▶ _Exercise brief_
Would you quote the material below from its first line through the line containing "[r²SCAN+rVV10] Cu2O(100) with", exactly and with both ends included?

▶ _Data supplied_
[r²SCAN+rVV10] methyl-terminated amorphous SiO2 with residual OH (2.8 Si-CH3 and 1.4 OH per nm²), a model of SiOCH, reaction OH* + BuCCH → C6H9* + H2O (BuCCH = 1-hexyne), cell footprint 1.45 nm² (remark: one patch of a glass that a learned potential made; the slab may have a lower form): d_TS(H–O) of the bond formed in the reaction = 1.38 Å, d_TS(Si–C) of the bond formed in the reaction = 2.09 Å, d_TS(C–H) of the bond cleaved in the reaction = 1.23 Å, d_TS(Si–O) of the bond cleaved in the reaction = 1.79 Å, lower bound on the imaginary frequency of the transition state = 598 cm^-1
[r²SCAN+rVV10] Cu2O(100) with 5.6×10¹⁴ cm⁻² bridging OH (copper native oxide model), reaction OH* + H2 → H* + H2O, cell footprint 1.43 nm²: d_TS(H–O) of the bond formed in the reaction = 1.52 Å, d_TS(Cu–H) of the bond formed in the reaction = 1.60 Å, transition-state distance of the cleaved H-H bond = 0.88 Å, shorter of the two scissile copper–oxygen bond distances at the transition state = 1.82 Å, copper–oxygen distance in the transition state for the longer of the two such bonds broken in the reaction = 2.47 Å, lower bound on the imaginary frequency of the transition state = 331 cm^-1
[r²SCAN+rVV10] amorphous Al2O3 with 7.2 OH per nm², reaction PhPO3H2 → C6H6O3P* + H* (by O-H scission; PhPO3H2 = phenylphosphonic acid), 1.11 nm² cell (remark: one patch of a glass that a learned potential made; other bonds change too; the slab has a lower form): d_TS(H–O) of the bond formed in the reaction = 1.29 Å, d_TS(O–Al) of the bond formed in the reaction = 1.87 Å, d_TS(O–H) of the bond cleaved in the reaction = 1.17 Å, lower bound on the imaginary frequency of the transition state = 492 cm^-1
[r²SCAN+rVV10] β-phase Si3N4(0001) covered by 6.0 OH and 6.0 NH per nm², reaction O-H* + RuO4 → O-RuO3(OH)*, cell footprint 1.50 nm² (remark: the slab has a lower form): d_TS(H–O) of the bond formed in the reaction = 1.08 Å, d_TS(Ru–O) of the bond formed in the reaction = 2.34 Å, d_TS(O–H) of the bond cleaved in the reaction = 1.39 Å, lower bound on the imaginary frequency of the transition state = 502 cm^-1, ZPE correction to E_TS (reference: separated reactants) = -0.08 eV
[r²SCAN+rVV10] amorphous WO3 with 4.1 OH per nm² (a model of tungsten's native oxide), carrying the product of O-H* + MoO2Cl2 → O-MoO2Cl* + HCl, reaction MoO2Cl* + H2 → (MoO2Cl·H2)* (with its H-H bond parted), cell footprint 1.46 nm² (remark: one patch of a glass that a learned potential made; the precursor's own reaction is doubtful): H-O distance at the transition state (a bond that the reaction forms, shorter of two) = 1.27 Å, H-O distance at the transition state (a bond that the reaction forms, longer of two) = 1.29 Å, transition-state distance of the cleaved H-H bond = 1.05 Å, lower bound on the imaginary frequency of the transition state = 1689 cm^-1
[r²SCAN+rVV10] a-HfO2 with an OH site density of 6.7 sites/nm², reaction C6H12BO3* + H* → C6H13BO3 at a full inhibitor layer of pinacolborane (bound by HBpin + H* → BC6H12O2* + H2; 3.3 per nm²), cell footprint 1.19 nm² (remark: one patch of a glass that a learned potential made): d_TS(H–O) of the bond formed in the reaction = 0.98 Å, d_TS(O–H) of the bond cleaved in the reaction = 2.06 Å, d_TS(O–Hf) of the bond cleaved in the reaction = 2.41 Å, lower bound on the imaginary frequency of the transition state = 122 cm^-1, zero-point correction to the energy barrier (ΔZPE‡) = 0.00 eV
[r²SCAN+rVV10] bare TiN(100) slab, reaction C5H7O2* + H2 → Hacac + H* at a full inhibitor layer of acetylacetone (enol) (bound by Hacac → C5H7O2* + ½ H2; 3.4 per nm²), cell footprint 1.78 nm²: d_TS(H–O) of the bond formed in the reaction = 0.98 Å, transition-state distance of the cleaved H-H bond = 1.94 Å, shorter of the two scissile oxygen–titanium bond distances at the transition state = 1.89 Å, oxygen–titanium distance in the transition state for the longer of the two such bonds broken in the reaction = 2.22 Å, lower bound on the imaginary frequency of the transition state = 92 cm^-1, ZPE correction to E_TS (reference: separated reactants) = 0.16 eV
[r²SCAN+rVV10] a-TiO2 with an OH site density of 4.1 sites/nm², reaction OH* + Hacac → acac* + H2O (Hacac = acetylacetone (enol)), cell footprint 1.46 nm² (remark: one patch of a glass that a learned potential made): d_TS(H–O) of the bond formed in the reaction = 1.31 Å, d_TS(Ti–O) of the bond formed in the reaction = 2.32 Å, d_TS(O–H) of the bond cleaved in the reaction = 1.11 Å, d_TS(Ti–O) of the bond cleaved in the reaction = 1.94 Å, lower bound on the imaginary frequency of the transition state = 100 cm^-1
[r²SCAN+rVV10] hydroxylated monoclinic ZrO2(-111), with 4.5 bridging OH per nm², reaction O-H* + MoO2Cl2 → O-MoOCl2(OH)*, 1.33 nm² cell: d_TS(H–O) of the bond formed in the reaction = 1.16 Å, d_TS(Mo–O) of the bond formed in the reaction = 2.06 Å, d_TS(O–H) of the bond cleaved in the reaction = 1.29 Å, lower bound on the imaginary frequency of the transition state = 1312 cm^-1
[r²SCAN+rVV10] OH-terminated disordered RuO2 layer on Ru(0001) at 3.8 OH/nm², modelling native ruthenium oxide, reaction pyridine → C5H4N* + H* (by C-H scission), cell footprint 1.57 nm² (remark: one patch of a glass that a learned potential made): d_TS(H–O) of the bond formed in the reaction = 1.26 Å, d_TS(C–H) of the bond cleaved in the reaction = 1.26 Å, lower bound on the imaginary frequency of the transition state = 964 cm^-1
[r²SCAN+rVV10] clean (0001) facet of Ru, reaction C2H3O2* + H2O → AcOH + OH* at a full inhibitor layer of acetic acid (bound by AcOH → C2H3O2* + ½ H2; 7.6 per nm²), cell footprint 1.57 nm²: d_TS(H–O) of the bond formed in the reaction = 1.31 Å, d_TS(O–H) of the bond cleaved in the reaction = 1.11 Å, shorter of the two scissile oxygen–ruthenium bond distances at the transition state = 2.07 Å, oxygen–ruthenium distance in the transition state for the longer of the two such bonds broken in the reaction = 3.50 Å, lower bound on the imaginary frequency of the transition state = 191 cm^-1, ZPE correction to E_TS (reference: separated reactants) = 0.02 eV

▶ _Task result_
[r²SCAN+rVV10] methyl-terminated amorphous SiO2 with residual OH (2.8 Si-CH3 and 1.4 OH per nm²), a model of SiOCH, reaction OH* + BuCCH → C6H9* + H2O (BuCCH = 1-hexyne), cell footprint 1.45 nm² (remark: one patch of a glass that a learned potential made; the slab may have a lower form): d_TS(H–O) of the bond formed in the reaction = 1.38 Å, d_TS(Si–C) of the bond formed in the reaction = 2.09 Å, d_TS(C–H) of the bond cleaved in the reaction = 1.23 Å, d_TS(Si–O) of the bond cleaved in the reaction = 1.79 Å, lower bound on the imaginary frequency of the transition state = 598 cm^-1
[r²SCAN+rVV10] Cu2O(100) with 5.6×10¹⁴ cm⁻² bridging OH (copper native oxide model), reaction OH* + H2 → H* + H2O, cell footprint 1.43 nm²: d_TS(H–O) of the bond formed in the reaction = 1.52 Å, d_TS(Cu–H) of the bond formed in the reaction = 1.60 Å, transition-state distance of the cleaved H-H bond = 0.88 Å, shorter of the two scissile copper–oxygen bond distances at the transition state = 1.82 Å, copper–oxygen distance in the transition state for the longer of the two such bonds broken in the reaction = 2.47 Å, lower bound on the imaginary frequency of the transition state = 331 cm^-1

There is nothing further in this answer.